# Exercise
Each line below must be printed exactly as it stands.
(Beginning of Provided material)
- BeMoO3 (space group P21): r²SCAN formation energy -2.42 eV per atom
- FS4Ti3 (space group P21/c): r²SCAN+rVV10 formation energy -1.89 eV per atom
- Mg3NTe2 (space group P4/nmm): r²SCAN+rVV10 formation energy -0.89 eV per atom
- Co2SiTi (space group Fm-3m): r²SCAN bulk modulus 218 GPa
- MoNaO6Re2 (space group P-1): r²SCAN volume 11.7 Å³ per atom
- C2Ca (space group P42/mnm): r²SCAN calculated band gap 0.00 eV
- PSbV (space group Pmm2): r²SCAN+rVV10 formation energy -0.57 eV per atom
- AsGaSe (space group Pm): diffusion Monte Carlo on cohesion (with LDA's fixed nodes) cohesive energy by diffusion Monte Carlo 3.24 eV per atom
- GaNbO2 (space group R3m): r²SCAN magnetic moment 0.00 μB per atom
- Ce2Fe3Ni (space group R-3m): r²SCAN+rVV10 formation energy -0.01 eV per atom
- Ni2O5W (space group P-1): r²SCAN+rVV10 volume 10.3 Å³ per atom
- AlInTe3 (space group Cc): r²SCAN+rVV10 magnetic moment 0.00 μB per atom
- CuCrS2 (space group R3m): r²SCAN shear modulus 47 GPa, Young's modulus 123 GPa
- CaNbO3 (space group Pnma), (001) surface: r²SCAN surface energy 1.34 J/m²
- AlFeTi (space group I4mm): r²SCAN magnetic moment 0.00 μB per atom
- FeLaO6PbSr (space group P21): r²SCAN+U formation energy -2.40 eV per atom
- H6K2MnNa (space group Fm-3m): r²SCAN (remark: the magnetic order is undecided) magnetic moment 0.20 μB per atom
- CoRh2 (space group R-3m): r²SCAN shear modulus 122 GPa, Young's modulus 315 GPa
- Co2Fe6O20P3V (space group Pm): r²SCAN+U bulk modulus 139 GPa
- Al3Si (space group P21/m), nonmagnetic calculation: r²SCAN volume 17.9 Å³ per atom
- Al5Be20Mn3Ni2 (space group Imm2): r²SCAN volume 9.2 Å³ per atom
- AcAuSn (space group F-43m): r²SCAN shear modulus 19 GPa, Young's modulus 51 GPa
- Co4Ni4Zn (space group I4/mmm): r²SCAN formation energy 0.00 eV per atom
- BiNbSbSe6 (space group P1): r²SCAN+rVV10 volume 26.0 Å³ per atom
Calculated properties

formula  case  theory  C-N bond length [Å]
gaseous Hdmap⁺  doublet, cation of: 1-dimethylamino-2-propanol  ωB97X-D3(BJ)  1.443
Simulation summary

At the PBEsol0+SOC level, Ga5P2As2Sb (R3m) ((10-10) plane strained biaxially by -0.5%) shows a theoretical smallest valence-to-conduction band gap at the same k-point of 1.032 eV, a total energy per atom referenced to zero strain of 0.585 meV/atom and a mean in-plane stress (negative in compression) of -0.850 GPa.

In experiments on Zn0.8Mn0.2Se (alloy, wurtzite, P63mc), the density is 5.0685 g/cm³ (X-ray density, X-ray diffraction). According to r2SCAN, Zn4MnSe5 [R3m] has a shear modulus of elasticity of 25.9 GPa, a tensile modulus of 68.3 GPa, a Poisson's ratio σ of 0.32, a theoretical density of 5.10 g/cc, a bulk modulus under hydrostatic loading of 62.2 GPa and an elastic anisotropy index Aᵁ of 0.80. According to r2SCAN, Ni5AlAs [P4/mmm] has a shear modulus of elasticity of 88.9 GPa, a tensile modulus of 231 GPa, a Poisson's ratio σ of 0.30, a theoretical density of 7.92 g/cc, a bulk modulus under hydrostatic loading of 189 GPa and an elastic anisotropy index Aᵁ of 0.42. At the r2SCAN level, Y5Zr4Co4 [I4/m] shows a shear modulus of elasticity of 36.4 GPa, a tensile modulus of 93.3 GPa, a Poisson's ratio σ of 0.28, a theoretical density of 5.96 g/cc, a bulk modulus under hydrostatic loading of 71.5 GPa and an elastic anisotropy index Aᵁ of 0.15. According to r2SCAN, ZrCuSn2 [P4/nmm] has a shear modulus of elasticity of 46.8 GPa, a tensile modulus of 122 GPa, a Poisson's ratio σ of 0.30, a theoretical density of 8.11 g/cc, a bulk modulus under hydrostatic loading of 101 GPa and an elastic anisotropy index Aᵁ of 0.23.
(End of Provided material)
# Response area
- BeMoO3 (space group P21): r²SCAN formation energy -2.42 eV per atom
- FS4Ti3 (space group P21/c): r²SCAN+rVV10 formation energy -1.89 eV per atom
- Mg3NTe2 (space group P4/nmm): r²SCAN+rVV10 formation energy -0.89 eV per atom
- Co2SiTi (space group Fm-3m): r²SCAN bulk modulus 218 GPa
- MoNaO6Re2 (space group P-1): r²SCAN volume 11.7 Å³ per atom
- C2Ca (space group P42/mnm): r²SCAN calculated band gap 0.00 eV
- PSbV (space group Pmm2): r²SCAN+rVV10 formation energy -0.57 eV per atom
- AsGaSe (space group Pm): diffusion Monte Carlo on cohesion (with LDA's fixed nodes) cohesive energy by diffusion Monte Carlo 3.24 eV per atom
- GaNbO2 (space group R3m): r²SCAN magnetic moment 0.00 μB per atom
- Ce2Fe3Ni (space group R-3m): r²SCAN+rVV10 formation energy -0.01 eV per atom
- Ni2O5W (space group P-1): r²SCAN+rVV10 volume 10.3 Å³ per atom
- AlInTe3 (space group Cc): r²SCAN+rVV10 magnetic moment 0.00 μB per atom
- CuCrS2 (space group R3m): r²SCAN shear modulus 47 GPa, Young's modulus 123 GPa
- CaNbO3 (space group Pnma), (001) surface: r²SCAN surface energy 1.34 J/m²
- AlFeTi (space group I4mm): r²SCAN magnetic moment 0.00 μB per atom
- FeLaO6PbSr (space group P21): r²SCAN+U formation energy -2.40 eV per atom
- H6K2MnNa (space group Fm-3m): r²SCAN (remark: the magnetic order is undecided) magnetic moment 0.20 μB per atom
- CoRh2 (space group R-3m): r²SCAN shear modulus 122 GPa, Young's modulus 315 GPa
- Co2Fe6O20P3V (space group Pm): r²SCAN+U bulk modulus 139 GPa
- Al3Si (space group P21/m), nonmagnetic calculation: r²SCAN volume 17.9 Å³ per atom
- Al5Be20Mn3Ni2 (space group Imm2): r²SCAN volume 9.2 Å³ per atom
- AcAuSn (space group F-43m): r²SCAN shear modulus 19 GPa, Young's modulus 51 GPa
- Co4Ni4Zn (space group I4/mmm): r²SCAN formation energy 0.00 eV per atom
- BiNbSbSe6 (space group P1): r²SCAN+rVV10 volume 26.0 Å³ per atom
Calculated properties

formula  case  theory  C-N bond length [Å]
gaseous Hdmap⁺  doublet, cation of: 1-dimethylamino-2-propanol  ωB97X-D3(BJ)  1.443
Simulation summary

At the PBEsol0+SOC level, Ga5P2As2Sb (R3m) ((10-10) plane strained biaxially by -0.5%) shows a theoretical smallest valence-to-conduction band gap at the same k-point of 1.032 eV, a total energy per atom referenced to zero strain of 0.585 meV/atom and a mean in-plane stress (negative in compression) of -0.850 GPa.

In experiments on Zn0.8Mn0.2Se (alloy, wurtzite, P63mc), the density is 5.0685 g/cm³ (X-ray density, X-ray diffraction). According to r2SCAN, Zn4MnSe5 [R3m] has a shear modulus of elasticity of 25.9 GPa, a tensile modulus of 68.3 GPa, a Poisson's ratio σ of 0.32, a theoretical density of 5.10 g/cc, a bulk modulus under hydrostatic loading of 62.2 GPa and an elastic anisotropy index Aᵁ of 0.80. According to r2SCAN, Ni5AlAs [P4/mmm] has a shear modulus of elasticity of 88.9 GPa, a tensile modulus of 231 GPa, a Poisson's ratio σ of 0.30, a theoretical density of 7.92 g/cc, a bulk modulus under hydrostatic loading of 189 GPa and an elastic anisotropy index Aᵁ of 0.42. At the r2SCAN level, Y5Zr4Co4 [I4/m] shows a shear modulus of elasticity of 36.4 GPa, a tensile modulus of 93.3 GPa, a Poisson's ratio σ of 0.28, a theoretical density of 5.96 g/cc, a bulk modulus under hydrostatic loading of 71.5 GPa and an elastic anisotropy index Aᵁ of 0.15. According to r2SCAN, ZrCuSn2 [P4/nmm] has a shear modulus of elasticity of 46.8 GPa, a tensile modulus of 122 GPa, a Poisson's ratio σ of 0.30, a theoretical density of 8.11 g/cc, a bulk modulus under hydrostatic loading of 101 GPa and an elastic anisotropy index Aᵁ of 0.23.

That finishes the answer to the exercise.